▶ [ACTIVITY]: Reproduce every line in the listing that contains the word "polarization".

▶ [RECORDS FOR PROCESSING]:
┌──
compound & symmetry & method & result \\
\hline
ScHfZnIn & P4mm, tetragonal & r2SCAN & unscreened plasma frequency 3.01 eV; root mean square (RMS) electron velocity on the Fermi surface 3.85 ×10⁵ m/s; ρλ 24.2 ×10⁻¹⁶ Ω m²; lowest free-carrier plasma energy 2.30 eV; largest principal plasma frequency 3.31 eV; ρλ product along the best axis 20.4 ×10⁻¹⁶ Ω m² \\
KHgIn3 & I4mm & r2SCAN & unscreened plasma frequency 5.32 eV; root mean square (RMS) electron velocity on the Fermi surface 8.62 ×10⁵ m/s; ρλ 15.4 ×10⁻¹⁶ Ω m²; lowest free-carrier plasma energy 4.70 eV; largest principal plasma frequency 5.61 eV; ρλ product along the best axis 14.0 ×10⁻¹⁶ Ω m² \\
Pd$_9$PtSn$_2$ & P4/mmm, tetragonal & r2SCAN & unscreened plasma frequency 3.16 eV; root mean square (RMS) electron velocity on the Fermi surface 3.14 ×10⁵ m/s; ρλ 18.2 ×10⁻¹⁶ Ω m²; lowest free-carrier plasma energy 2.74 eV; largest principal plasma frequency 3.35 eV; ρλ product along the best axis 17.0 ×10⁻¹⁶ Ω m² \\
V$_6$CrSi & Pm-3, cubic & r2SCAN & unscreened plasma frequency 2.19 eV; root mean square (RMS) electron velocity on the Fermi surface 2.17 ×10⁵ m/s; ρλ 24.6 ×10⁻¹⁶ Ω m²; spin polarization P of the electric current 50 % \\
FeCo$_4$Al & C2/m, monoclinic & r2SCAN & unscreened plasma frequency 5.72 eV; root mean square (RMS) electron velocity on the Fermi surface 4.27 ×10⁵ m/s; ρλ 9.73 ×10⁻¹⁶ Ω m²; lowest free-carrier plasma energy 5.40 eV; largest principal plasma frequency 6.05 eV; ρλ product along the best axis 8.34 ×10⁻¹⁶ Ω m² \\
La$_4$Si$_3$ & I-43d, cubic & r2SCAN & unscreened plasma frequency 0.46 eV; root mean square (RMS) electron velocity on the Fermi surface 3.33 ×10⁵ m/s; ρλ 834 ×10⁻¹⁶ Ω m² \\
Zr$_2$WAl$_3$ & R-3m, rhombohedral & r2SCAN & unscreened plasma frequency 3.62 eV; root mean square (RMS) electron velocity on the Fermi surface 3.68 ×10⁵ m/s; ρλ 15.2 ×10⁻¹⁶ Ω m²; lowest free-carrier plasma energy 2.81 eV; largest principal plasma frequency 4.85 eV; ρλ product along the best axis 9.61 ×10⁻¹⁶ Ω m² \\
La$_2$Pt$_3$Ga$_4$Sn & P-4m2, tetragonal & r2SCAN & unscreened plasma frequency 4.29 eV; root mean square (RMS) electron velocity on the Fermi surface 5.32 ×10⁵ m/s; ρλ 15.5 ×10⁻¹⁶ Ω m²; lowest free-carrier plasma energy 2.27 eV; largest principal plasma frequency 5.00 eV; ρλ product along the best axis 11.7 ×10⁻¹⁶ Ω m² \\
PdCuAl$_3$ & Cmc2$_1$, orthorhombic & r2SCAN & unscreened plasma frequency 3.47 eV; root mean square (RMS) electron velocity on the Fermi surface 6.33 ×10⁵ m/s; ρλ 28.9 ×10⁻¹⁶ Ω m²; lowest free-carrier plasma energy 2.91 eV; largest principal plasma frequency 4.19 eV; ρλ product along the best axis 19.4 ×10⁻¹⁶ Ω m² \\
Na$_3$Pa$_2$NpSe$_6$ & C2/m, monoclinic & r2SCAN+rVV10 & unscreened plasma frequency 0.67 eV; root mean square (RMS) electron velocity on the Fermi surface 1.10 ×10⁵ m/s; ρλ 140 ×10⁻¹⁶ Ω m²; lowest free-carrier plasma energy 0.36 eV; largest principal plasma frequency 0.91 eV; ρλ product along the best axis 79.5 ×10⁻¹⁶ Ω m² \\
Ca$_4$Pd$_3$Ga & Pmm2, orthorhombic & r2SCAN & unscreened plasma frequency 3.22 eV; root mean square (RMS) electron velocity on the Fermi surface 5.51 ×10⁵ m/s; ρλ 27.9 ×10⁻¹⁶ Ω m²; lowest free-carrier plasma energy 2.06 eV; largest principal plasma frequency 3.89 eV; ρλ product along the best axis 20.6 ×10⁻¹⁶ Ω m² \\
BaIr2Sn2 & I4/mmm & r2SCAN & unscreened plasma frequency 4.47 eV; root mean square (RMS) electron velocity on the Fermi surface 4.50 ×10⁵ m/s; ρλ 12.1 ×10⁻¹⁶ Ω m²; lowest free-carrier plasma energy 4.39 eV; largest principal plasma frequency 4.61 eV; ρλ product along the best axis 11.7 ×10⁻¹⁶ Ω m² \\
Ba$_4$IrAg & C2/c, monoclinic & r2SCAN & unscreened plasma frequency 1.61 eV; root mean square (RMS) electron velocity on the Fermi surface 3.30 ×10⁵ m/s; ρλ 66.2 ×10⁻¹⁶ Ω m²; lowest free-carrier plasma energy 1.48 eV; largest principal plasma frequency 1.75 eV; ρλ product along the best axis 60.1 ×10⁻¹⁶ Ω m² \\
TiTaMn2 & Fm-3m & r2SCAN & unscreened plasma frequency 5.54 eV; root mean square (RMS) electron velocity on the Fermi surface 5.79 ×10⁵ m/s; ρλ 10.1 ×10⁻¹⁶ Ω m²; spin polarization P of the electric current -23 % \\
Sc$_{11}$Pd$_4$Zn$_9$ & Cmmm, orthorhombic & r2SCAN & unscreened plasma frequency 3.11 eV; root mean square (RMS) electron velocity on the Fermi surface 3.21 ×10⁵ m/s; ρλ 17.8 ×10⁻¹⁶ Ω m²; lowest free-carrier plasma energy 2.33 eV; largest principal plasma frequency 4.10 eV; ρλ product along the best axis 11.4 ×10⁻¹⁶ Ω m² \\
Sr2Cu3GaAl4 & P-4m2 & r2SCAN & unscreened plasma frequency 5.07 eV; root mean square (RMS) electron velocity on the Fermi surface 6.64 ×10⁵ m/s; ρλ 13.2 ×10⁻¹⁶ Ω m²; lowest free-carrier plasma energy 3.58 eV; largest principal plasma frequency 5.66 eV; ρλ product along the best axis 10.5 ×10⁻¹⁶ Ω m² \\
NbRhSi & Pnma & r2SCAN & unscreened plasma frequency 1.75 eV; root mean square (RMS) electron velocity on the Fermi surface 3.02 ×10⁵ m/s; ρλ 50.7 ×10⁻¹⁶ Ω m²; lowest free-carrier plasma energy 1.64 eV; largest principal plasma frequency 1.95 eV; ρλ product along the best axis 41.4 ×10⁻¹⁶ Ω m² \\
SrCuZn$_2$Ga & Imm2, orthorhombic & r2SCAN & unscreened plasma frequency 5.71 eV; root mean square (RMS) electron velocity on the Fermi surface 7.17 ×10⁵ m/s; ρλ 11.7 ×10⁻¹⁶ Ω m²; lowest free-carrier plasma energy 4.94 eV; largest principal plasma frequency 6.08 eV; ρλ product along the best axis 9.96 ×10⁻¹⁶ Ω m² \\
Zr$_8$Sn & I4/mmm, tetragonal & r2SCAN & unscreened plasma frequency 3.04 eV; root mean square (RMS) electron velocity on the Fermi surface 2.88 ×10⁵ m/s; ρλ 16.8 ×10⁻¹⁶ Ω m²; lowest free-carrier plasma energy 2.88 eV; largest principal plasma frequency 3.11 eV; ρλ product along the best axis 16.4 ×10⁻¹⁶ Ω m² \\
La$_6$RhPt$_5$ & C2/m, monoclinic & r2SCAN & unscreened plasma frequency 4.44 eV; root mean square (RMS) electron velocity on the Fermi surface 6.20 ×10⁵ m/s; ρλ 16.6 ×10⁻¹⁶ Ω m²; lowest free-carrier plasma energy 4.16 eV; largest principal plasma frequency 4.66 eV; ρλ product along the best axis 15.5 ×10⁻¹⁶ Ω m² \\
Ba$_2$Mg$_9$Al$_3$ & C2/c, monoclinic & r2SCAN & unscreened plasma frequency 2.30 eV; root mean square (RMS) electron velocity on the Fermi surface 3.93 ×10⁵ m/s; ρλ 39.8 ×10⁻¹⁶ Ω m²; lowest free-carrier plasma energy 2.16 eV; largest principal plasma frequency 2.47 eV; ρλ product along the best axis 35.5 ×10⁻¹⁶ Ω m² \\
Sr$_2$PtZn$_3$ & Fmmm, orthorhombic & r2SCAN & unscreened plasma frequency 4.68 eV; root mean square (RMS) electron velocity on the Fermi surface 6.77 ×10⁵ m/s; ρλ 16.9 ×10⁻¹⁶ Ω m²; lowest free-carrier plasma energy 3.28 eV; largest principal plasma frequency 5.25 eV; ρλ product along the best axis 13.8 ×10⁻¹⁶ Ω m² \\
ZrMnPt$_6$ & P4/mmm, tetragonal & r2SCAN & unscreened plasma frequency 4.49 eV; root mean square (RMS) electron velocity on the Fermi surface 4.23 ×10⁵ m/s; ρλ 11.6 ×10⁻¹⁶ Ω m²; lowest free-carrier plasma energy 3.85 eV; largest principal plasma frequency 4.78 eV; ρλ product along the best axis 10.5 ×10⁻¹⁶ Ω m² \\
Hf$_2$ZrPd$_9$ & P4/mmm, tetragonal & r2SCAN & unscreened plasma frequency 2.31 eV; root mean square (RMS) electron velocity on the Fermi surface 3.99 ×10⁵ m/s; ρλ 48.9 ×10⁻¹⁶ Ω m²; lowest free-carrier plasma energy 1.77 eV; largest principal plasma frequency 2.54 eV; ρλ product along the best axis 44.8 ×10⁻¹⁶ Ω m² \\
└──
▶ [OUTPUT OF THE EXERCISE]:
V$_6$CrSi & Pm-3, cubic & r2SCAN & unscreened plasma frequency 2.19 eV; root mean square (RMS) electron velocity on the Fermi surface 2.17 ×10⁵ m/s; ρλ 24.6 ×10⁻¹⁶ Ω m²; spin polarization P of the electric current 50 % \\
TiTaMn2 & Fm-3m & r2SCAN & unscreened plasma frequency 5.54 eV; root mean square (RMS) electron velocity on the Fermi surface 5.79 ×10⁵ m/s; ρλ 10.1 ×10⁻¹⁶ Ω m²; spin polarization P of the electric current -23 % \\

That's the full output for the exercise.